DESCRIPTION OF THE TASK: When a line below holds the string "film", show that line.
### GIVEN RECORDS
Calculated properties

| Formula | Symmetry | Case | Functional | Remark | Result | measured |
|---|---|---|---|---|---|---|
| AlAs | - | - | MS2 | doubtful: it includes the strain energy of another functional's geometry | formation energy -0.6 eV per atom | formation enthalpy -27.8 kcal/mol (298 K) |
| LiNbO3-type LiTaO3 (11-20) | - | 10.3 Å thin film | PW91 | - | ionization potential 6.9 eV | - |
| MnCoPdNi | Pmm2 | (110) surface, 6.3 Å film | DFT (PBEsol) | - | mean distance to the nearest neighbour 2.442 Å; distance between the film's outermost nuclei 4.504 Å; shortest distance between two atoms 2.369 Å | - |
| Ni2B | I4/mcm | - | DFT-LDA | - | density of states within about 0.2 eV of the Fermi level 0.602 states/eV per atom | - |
######
SOLUTION FOR THIS EXERCISE:
| LiNbO3-type LiTaO3 (11-20) | - | 10.3 Å thin film | PW91 | - | ionization potential 6.9 eV | - |
| MnCoPdNi | Pmm2 | (110) surface, 6.3 Å film | DFT (PBEsol) | - | mean distance to the nearest neighbour 2.442 Å; distance between the film's outermost nuclei 4.504 Å; shortest distance between two atoms 2.369 Å | - |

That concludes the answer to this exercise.